(Exercise): Going through the data, count each line that has the word "minimum". Reply with the total and nothing more.

(Saved entries):
====================

DFT results

HSE06 on r²SCAN geometries gives an O atom (bonded to 3 Ga; 2.66 Å from the defect) at interstitial H (charge -1; as a hydroxyl; nearest metals Ga at 2.4 Å, Ga at 2.4 Å, Ga at 2.5 Å, Ga at 2.8 Å and Ga at 3.2 Å) in amorphous Ga2O3 (remark: such values missed their lab check; a learned potential made the glass; metals trap two of the electrons, and in HSE06 such forms are almost never as stable as charge +1; includes a lasting rearrangement of the glass) a ¹⁷O C_Q of 6.45 MHz.
DFT-r2SCAN gives an O atom (bonded to 3 Ga at 1.86 to 1.93 Å) (the lower in coupling of 2 such) in indium gallium oxide (amorphous, 1 In per 5 Ga) (pristine, quenched model 1) (remark: such values missed their lab check; a learned potential made the glass) a ¹⁷O C_Q of 5.51 MHz and an EFG tensor asymmetry of 0.23.
r²SCAN-D4//ωB97X-D3(BJ) predicts that the gas-phase dissociative ionization e⁻ + Rh(EtCp)(C2H4) → Rh(EtCp) + C2H4⁺ + 2 e⁻ (remark: not checked against measurements) has a thermochemical onset at 0 K of 12.33 eV.
r²SCAN+rVV10 gives bare NiAl(110) following oxygen adsorption, 17.3 × 10¹⁴ cm⁻² O added (periodic surface cell, 0.92 nm² in area) (remark: a rebuilt layer, which a real surface needn't reach; r2SCAN+rVV10's magnetism here may be an artefact) a number of cleaved back bonds in the supercell of 76.
DFT-r2SCAN predicts that Bi on Al's site in α-Al2O3 [R-3c] has an unpaired-electron count n_unp at a net charge of +2 of 0.0, an unpaired-electron count n_unp at a net charge of +1 of 1, an unpaired-electron count n_unp at a net charge of 0 of 0.0, an unpaired-electron count n_unp at a net charge of -1 of 1, an unpaired-electron count n_unp at a net charge of -2 of 0.0 and an on-site magnetic moment of Bi in the +1 charge state, integrated over the PAW sphere of 0.17 μ_B.
a collision-limit estimate on ωB97M-V//PBE0-D3(BJ) gives the gas-phase reaction TiMe2 → TiMe + Me (remark: not checked against measurements) an upper-bound log10 k(p→∞) at 200 °C, with k in s⁻¹ of -12.4, an upper-bound log10 k(p→∞) at 300 °C, with k in s⁻¹ of -7.3 and an upper-bound log10 k(p→∞) at 400 °C, with k in s⁻¹ of -3.8.
vdW-DF2 predicts that SiH2Cl2 on Ir(111) bearing a (2×2) quarter layer of O at fcc sites (undissociated, 0.98 molecules/nm²) (remark: at best metastable, as a reacted form is lower in r2SCAN+rVV10) has a shortest bond from adsorbate H to surface Ir of 1.96 Å.
HSE06 on r²SCAN geometries predicts that an O atom (bonded to 1 In and 3 Zn; 3.15 Å from the defect) at an O vacancy holding one H (charge +1; as H on metal; the missing O was bonded to 2 In and 2 Zn; nearest metals In at 2.1 Å, Zn at 2.2 Å, In at 2.5 Å, Zn at 2.7 Å and Zn at 2.7 Å) in indium zinc oxide (amorphous, 1 In per 3 Zn) (remark: such values missed their lab check; a learned potential made the glass) has a ¹⁷O C_Q of 3.49 MHz.
DFT-HSE06 gives a substitutional fluorine impurity (F_O) in an amorphous oxide of In and Ga in the atomic ratio 3:1 (parent site O, CN = 4: Ga (2.01 Å), In (2.07, 2.08, 2.28 Å)) (remark: a learned potential made the glass; not checked against measurements; one site in one model) a reaction energy for filling the oxygen vacancy with ½F2 (charge state 0 → +1, Fermi level at the CBM, negative if favorable) of -3.97 eV and a reaction energy for filling the oxygen vacancy with ½F2 (charge state +2 → +1, Fermi level at the CBM, negative if favorable) of -3.37 eV.
r²SCAN+rVV10//rev-vdW-DF2 predicts that the reaction Cu(cod)* → Cu* + cod* on Al-terminated θ-CuAl2(001) (cod: 1,5-cyclooctadiene) (remark: the same calculation in rev-vdW-DF2 missed its lab check; the saddle has no imaginary mode on a rigid slab; the surface itself rearranges) has a reaction barrier measured from the adsorbed reactant of 0.80 eV.
PBEsol on rescaled r²SCAN geometries gives an unsupported (0001) film with a thickness of 1.3 nm, made of hexagonal TaN [P-6m2] (thickness 9 atomic layers, two Ta-terminated surfaces, T = 300 K, I ∥ [11-20]) (remark: not checked against measurements; functionals differ widely on its moments) a G_ball/W of 8.59 G₀/nm, a ballistic conductance per unit area of 0.515 ×10¹⁵ S/m², an area-normalized ballistic conductance relative to bulk of 11.1 and a bulk-normalized conductivity (CRTA, same τ as bulk) of 10.3.
a collision-limit estimate on CCSD(T)//PBE0-D3(BJ) predicts that the gas-phase reaction SbCl2(SH) → SbCl2 + SH (remark: not checked against measurements) has an upper-bound log10 k(p→∞) at 200 °C, with k in s⁻¹ of -10.0, an upper-bound log10 k(p→∞) at 300 °C, with k in s⁻¹ of -5.2 and an upper-bound log10 k(p→∞) at 400 °C, with k in s⁻¹ of -1.9.
r²SCAN+rVV10 predicts that a free-standing HfO2 slab (parent phase: polar orthorhombic Pca21, orientation: (010), cation layers: 2) (c-axis polarization, substitution of 2 F for one O on both sides of the slab (2 per side, cell area 26 Å²)) (remark: not checked against measurements; the film left that phase as it relaxed, and what it became depends on the search) has a cation interlayer distance d_1,2, counted from the surface and averaged over the two sides of the slab of 2.803 Å.
PBE0-D3(BJ)//ωB97X-D3(BJ) gives the gas-phase ion-pair formation e⁻ + PMe2(NCO) → PMe2⁺ + NCO⁻ + e⁻ (remark: not checked against measurements) a thermochemical onset at 0 K of 8.40 eV.
DFT-HSE06 predicts that an N vacancy near the interface of a SiO2 layer on top of Si3N4 (3-coordinated site (all Si) in amorphous Si3N4, 5.0 Å away from interface 2) (remark: one site in one model) has a total spin magnetisation in charge state -1 of 0.00 μ_B and a minimum Si–Si distance across the vacancy (q = -1) of 2.40 Å.
DFT-PBEsol predicts that (Ca, Ti) co-doped layered hexagonal AlN with 4.17% Ca and 4.17% Ti on the cation sites, layers held flat (fully relaxed Al44Ca2Ti2N48 supercell, one special quasi-random structure) (remark: not checked against measurements) has an a-axis lattice constant of 3.337 Å and a c of 4.179 Å.
B2GP-PLYP-D3(BJ)//ωB97X-D3(BJ) gives the gas-phase dissociative electron attachment e⁻ + HfCp(NMe2) → Hf(NMe2) + Cp⁻ (remark: not checked against measurements) a thermochemical onset at 0 K of 2.42 eV.
DFT-PBEsol predicts that diffusion of the Si self-interstitial along the coincidence interface of B20 CoSi(001) with Ti-terminated TiN(111) (6:15 supercell match, relative rotation 0°, with the strain (1.5% and -2.4%) applied to TiN) (remark: the same calculation in r2SCAN missed its lab check; an idealized interface; not relaxed in its magnetic state; the defect's lowest form includes an antisite, and might come apart; the interface was relaxed in a higher electronic state) has an E_seg relative to the same defect in bulk CoSi (negative = bound) of -4.65 eV.
PBEsol on HSE06 geometries predicts that an yttrium-on-indium substitution (Y_In) in c-In2O3 (charge +1, spin 1/2, on the In site with 6 O at a mean 2.19 Å, about C2 symmetry, nucleus: In with 6 O at 2.12 to 2.26 Å, 2.26 Å from the atom with the most spin, mean of 2 alike) (remark: the isotropic part lacks core polarization) has a ¹¹⁵In isotropic hyperfine constant of -44.8 MHz and an anisotropic ¹¹⁵In hyperfine interaction constant b (A∥ = a + 2b) of -1.11 MHz.
DFT-r2SCAN gives diffusion of interstitial sulfur in cubic W [Im-3m] (rate-limiting transition state for 3D diffusion, S adjacent to 6 W) an energy ħω of the lower of the two S modes transverse to the diffusion path (frozen lattice) of 51 meV and a higher vibrational energy ħω of S perpendicular to the migration path (host atoms fixed) of 79 meV.
LAK ΔSCF on r²SCAN geometries gives a Ga atom (neighbours O at 1.78, 1.90, 1.93 and 1.97 Å; nearest metal Ga at 2.84 Å; 2.37 Å from the defect) at an O vacancy (charge +2; the missing O was bonded to 1 Ga and 2 Zn; nearest metals Zn at 1.9 Å, Ga at 2.4 Å, Zn at 2.5 Å, Ga at 2.8 Å and Zn at 3.6 Å) in a-InGaZnO (In:Ga:Zn = 1:3:6) (remark: not checked against measurements; a learned potential made the glass; without the cell's charged background, about 0.2 eV higher per unit of positive charge) a Ga 2p core-level binding energy shift relative to the Ga average in the defect-free film of 0.56 eV.
ωB97M-V//ωB97X-D3(BJ) predicts that the polar dissociation of an isolated ScCl2 molecule to ScCl⁺ and Cl⁻ by electron impact (remark: not checked against measurements) has a thermochemical onset at 0 K of 7.85 eV.
rev-vdW-DF2//r²SCAN+rVV10 gives the reaction O(surface) + 2 HF(g) → 2 F(surface) + H2O(g) on initially clean anatase TiO2(101) after substitution of 3.4 O atoms per nm², each by 2 F (periodic surface cell, 1.16 nm² in area) (remark: not checked against measurements) a mean energy of reaction for building up this coverage from zero of -1.31 eV and a mean reaction energy between 2.6 nm⁻² and this coverage of -1.29 eV.
DFT-r2SCAN predicts that a vacant carbon site (Va_C) in 4H-SiC (4H polytype, charge -2, on the C site with 4 Si at 1.89 Å, atom: Si with 3 C at 1.90 to 1.97 Å and 1 Si at 2.46 Å, 1.9 Å from the defect) (remark: the vacancy's electrons may be shared out unevenly) has a Si Bader charge q (ground state) of 1.64 e and a shift in the QTAIM atomic charge of Si from its value in the defect-free crystal of -1.09 e.
r²SCAN-D4//ωB97X-D3(BJ) gives gaseous SiH2(NHMe2) (name: (dimethylamine)dihydridosilicon) (remark: not checked against measurements; the ion is at best metastable) a vertical detachment energy (VDE) of the anion as a loosely bound fragment complex of 1.69 eV.
LAK on r²SCAN geometries gives a Zn atom (bonded to 4 O; 3.95 Å from the defect) at an O vacancy holding one H (charge -1; as H on metal; the missing O was bonded to 3 Ga; nearest metals Ga at 1.5 Å, Ga at 1.6 Å, Ga at 2.1 Å, Ga at 2.7 Å and Ga at 3.4 Å) in a-InGaZnO (In:Ga:Zn = 1:4:1) (remark: such values missed their lab check; a learned potential made the glass; metals trap two of the electrons, and in HSE06 such forms are almost never as stable as charge +1) a QCC C_Q for Zn-67 of 25.4 MHz.
DFT-HSE06 gives the hydrogen-carbon pair (H_i–C_N) in β-Si3N4 (ground-state structure at each charge state q) (remark: not checked against measurements) a P_min (q = 0), lowest principal value of the elastic dipole tensor Pij (P > 0 for expansion) of 2.7 eV, an intermediate eigenvalue of the elastic dipole tensor in charge state 0 (positive for lattice expansion) of 7.7 eV and a highest principal component of the elastic dipole tensor, P_max (charge state 0, positive for expansion of the host) of 10.1 eV.
ωB97M-V/SMD//B3LYP-D4 gives the Si(NH2)(OH)2-N(SiH3)2 + H3PO4 reaction in water (Si–N bond breaking, silicon nitride cluster model) (microsolvated by 3 extra waters, 1 mol/L etchant, associative route) (remark: this method missed its lab check; probably overstates the barrier, as another protonated group would leave first; ωB97M-V's Si-N barriers are far below those from measured etch rates) an in vacuo electronic energy contribution to the free energy of activation at 25 °C of 45.5 kJ mol⁻¹, a continuum solvation contribution to the Gibbs energy of activation at 25 °C of 7.9 kJ mol⁻¹, a ZPE contribution to ΔG‡ at 25 °C of -9.0 kJ mol⁻¹, a thermal enthalpy term ΔH‡_therm of the Gibbs energy of activation at 25 °C of -2.7 kJ mol⁻¹ and a −TΔS‡ at 25 °C of 6.3 kJ mol⁻¹.
r²SCAN+rVV10 gives an m-ZrO2 (100) slab in vacuum (P21/c, 6 cation layers) (with 2 NH in place of 2 O per face in a 28 Å² surface unit cell) (remark: not checked against measurements) a ⟨dM–NH2⟩ for surface μ_2-NH2 of 2.28 Å, an average q_Bader of surface NH2 bound to 2 cations of -0.62 e, a mean cation–O bond length for 2-coordinate O at the surface of 2.01 Å, an avg. Bader charge of surface O (CN = 2) of -1.28 e, a mean cation–O bond length for 4-coordinate O at the surface of 2.23 Å and an avg. Bader charge of surface O (CN = 4) of -1.39 e.
DFT-r2SCAN gives sigma-5 (210)[001] symmetric tilt grain boundary in fcc Al with Bi impurity (area per solute atom of 0.89 nm²) (remark: only its sign was checked against measurements) a Rice-Wang change in cleavage work per impurity atom (negative when embrittling), impurity at its minimum-energy site on either cleaved surface of -1.32 eV and a change in ideal work of separation per area, solute in its most stable free-surface site on either side of -0.24 J/m^2.
DFT-r2SCAN gives an In atom (bonded to 6 O; 2.54 Å from the defect) at interstitial H (charge -1; as H on metal; nearest metals Zn at 1.7 Å, Zn at 1.9 Å, In at 2.5 Å, Zn at 2.6 Å and Zn at 2.7 Å) in indium zinc oxide (amorphous, 1 In per 5 Zn) (remark: such values missed their lab check, which had only other elements; a learned potential made the glass; usually not the lowest form at this charge) a ¹¹⁵In quadrupolar coupling constant C_Q of 118 MHz and an EFG tensor asymmetry of 0.83.
B3LYP-D4/C-PCM gives the Si(OH)3-NH2 + H2SO4 reaction in water (Si–N bond breaking, silicon nitride cluster model) (3 additional explicit water molecules, 1 M preassociated etchant, associative pathway) (remark: this method missed its lab check; ωB97M-V's Si-N barriers are far below those from measured etch rates) a free-energy increase ΔG at 25 °C between the two states identified by ωB97M-V as setting the barrier of 19.0 kJ mol⁻¹.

====================

(Answer for the task): 2